From the records below, transcribe exactly the lines that begin at the line with "Nb4Pd3Pt3Au2 & Cm" and end at the line with "N4CuZn8 & No.", both included.

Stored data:
_ _ _

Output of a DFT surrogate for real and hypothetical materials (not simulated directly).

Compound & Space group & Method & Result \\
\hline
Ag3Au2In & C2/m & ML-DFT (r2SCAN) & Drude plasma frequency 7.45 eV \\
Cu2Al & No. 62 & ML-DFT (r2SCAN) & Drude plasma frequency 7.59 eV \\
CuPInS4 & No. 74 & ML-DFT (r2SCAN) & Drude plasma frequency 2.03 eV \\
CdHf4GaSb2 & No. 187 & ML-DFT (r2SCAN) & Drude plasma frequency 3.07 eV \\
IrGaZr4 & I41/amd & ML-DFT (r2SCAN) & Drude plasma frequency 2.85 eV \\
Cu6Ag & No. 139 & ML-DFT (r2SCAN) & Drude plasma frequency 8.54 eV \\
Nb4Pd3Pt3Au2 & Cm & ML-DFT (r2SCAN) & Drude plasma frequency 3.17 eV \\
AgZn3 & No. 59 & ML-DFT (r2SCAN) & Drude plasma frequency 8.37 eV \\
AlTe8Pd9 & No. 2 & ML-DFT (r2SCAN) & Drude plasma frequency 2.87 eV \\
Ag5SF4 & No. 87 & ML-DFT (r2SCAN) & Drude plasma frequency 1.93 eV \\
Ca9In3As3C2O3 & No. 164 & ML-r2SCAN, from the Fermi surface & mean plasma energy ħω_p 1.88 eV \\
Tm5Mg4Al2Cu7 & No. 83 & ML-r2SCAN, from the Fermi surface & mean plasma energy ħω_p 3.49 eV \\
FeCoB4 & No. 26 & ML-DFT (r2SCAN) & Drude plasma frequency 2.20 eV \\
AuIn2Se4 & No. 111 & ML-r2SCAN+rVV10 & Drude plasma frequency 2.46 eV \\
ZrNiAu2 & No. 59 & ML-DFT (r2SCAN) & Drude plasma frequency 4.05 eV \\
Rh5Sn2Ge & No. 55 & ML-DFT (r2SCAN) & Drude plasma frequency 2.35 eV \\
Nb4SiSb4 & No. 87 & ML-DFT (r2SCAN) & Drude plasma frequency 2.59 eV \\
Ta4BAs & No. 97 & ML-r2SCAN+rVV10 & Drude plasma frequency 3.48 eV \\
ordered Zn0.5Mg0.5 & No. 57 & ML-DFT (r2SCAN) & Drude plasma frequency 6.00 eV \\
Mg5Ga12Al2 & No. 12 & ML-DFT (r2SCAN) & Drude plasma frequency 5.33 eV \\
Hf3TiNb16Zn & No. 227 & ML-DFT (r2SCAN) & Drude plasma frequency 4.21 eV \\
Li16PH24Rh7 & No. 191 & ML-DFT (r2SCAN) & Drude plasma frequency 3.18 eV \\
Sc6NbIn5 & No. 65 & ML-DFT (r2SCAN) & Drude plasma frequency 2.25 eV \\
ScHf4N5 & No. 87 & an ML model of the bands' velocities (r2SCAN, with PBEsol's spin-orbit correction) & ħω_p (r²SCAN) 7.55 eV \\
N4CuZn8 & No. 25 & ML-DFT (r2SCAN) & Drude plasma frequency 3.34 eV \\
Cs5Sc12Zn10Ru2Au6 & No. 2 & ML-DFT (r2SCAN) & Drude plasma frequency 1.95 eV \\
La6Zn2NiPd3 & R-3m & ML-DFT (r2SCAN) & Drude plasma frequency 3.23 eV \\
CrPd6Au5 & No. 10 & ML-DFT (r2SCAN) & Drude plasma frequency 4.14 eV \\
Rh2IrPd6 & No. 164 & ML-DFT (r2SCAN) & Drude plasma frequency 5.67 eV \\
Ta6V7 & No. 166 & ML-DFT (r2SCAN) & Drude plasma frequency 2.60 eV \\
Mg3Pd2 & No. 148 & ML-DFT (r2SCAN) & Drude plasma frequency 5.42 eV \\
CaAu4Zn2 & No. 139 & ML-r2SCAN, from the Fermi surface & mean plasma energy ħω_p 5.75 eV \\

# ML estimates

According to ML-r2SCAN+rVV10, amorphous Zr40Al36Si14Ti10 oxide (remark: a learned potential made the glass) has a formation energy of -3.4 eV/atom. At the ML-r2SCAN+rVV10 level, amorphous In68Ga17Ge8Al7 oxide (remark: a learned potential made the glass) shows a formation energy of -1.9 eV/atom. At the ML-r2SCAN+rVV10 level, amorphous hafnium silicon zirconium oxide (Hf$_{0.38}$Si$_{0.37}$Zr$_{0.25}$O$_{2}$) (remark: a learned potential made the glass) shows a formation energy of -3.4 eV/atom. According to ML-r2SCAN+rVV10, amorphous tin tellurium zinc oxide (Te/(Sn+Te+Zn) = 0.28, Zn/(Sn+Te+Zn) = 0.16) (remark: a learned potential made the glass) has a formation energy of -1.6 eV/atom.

_ _ _

▶ YOUR SOLUTION:
Nb4Pd3Pt3Au2 & Cm & ML-DFT (r2SCAN) & Drude plasma frequency 3.17 eV \\
AgZn3 & No. 59 & ML-DFT (r2SCAN) & Drude plasma frequency 8.37 eV \\
AlTe8Pd9 & No. 2 & ML-DFT (r2SCAN) & Drude plasma frequency 2.87 eV \\
Ag5SF4 & No. 87 & ML-DFT (r2SCAN) & Drude plasma frequency 1.93 eV \\
Ca9In3As3C2O3 & No. 164 & ML-r2SCAN, from the Fermi surface & mean plasma energy ħω_p 1.88 eV \\
Tm5Mg4Al2Cu7 & No. 83 & ML-r2SCAN, from the Fermi surface & mean plasma energy ħω_p 3.49 eV \\
FeCoB4 & No. 26 & ML-DFT (r2SCAN) & Drude plasma frequency 2.20 eV \\
AuIn2Se4 & No. 111 & ML-r2SCAN+rVV10 & Drude plasma frequency 2.46 eV \\
ZrNiAu2 & No. 59 & ML-DFT (r2SCAN) & Drude plasma frequency 4.05 eV \\
Rh5Sn2Ge & No. 55 & ML-DFT (r2SCAN) & Drude plasma frequency 2.35 eV \\
Nb4SiSb4 & No. 87 & ML-DFT (r2SCAN) & Drude plasma frequency 2.59 eV \\
Ta4BAs & No. 97 & ML-r2SCAN+rVV10 & Drude plasma frequency 3.48 eV \\
ordered Zn0.5Mg0.5 & No. 57 & ML-DFT (r2SCAN) & Drude plasma frequency 6.00 eV \\
Mg5Ga12Al2 & No. 12 & ML-DFT (r2SCAN) & Drude plasma frequency 5.33 eV \\
Hf3TiNb16Zn & No. 227 & ML-DFT (r2SCAN) & Drude plasma frequency 4.21 eV \\
Li16PH24Rh7 & No. 191 & ML-DFT (r2SCAN) & Drude plasma frequency 3.18 eV \\
Sc6NbIn5 & No. 65 & ML-DFT (r2SCAN) & Drude plasma frequency 2.25 eV \\
ScHf4N5 & No. 87 & an ML model of the bands' velocities (r2SCAN, with PBEsol's spin-orbit correction) & ħω_p (r²SCAN) 7.55 eV \\
N4CuZn8 & No. 25 & ML-DFT (r2SCAN) & Drude plasma frequency 3.34 eV \\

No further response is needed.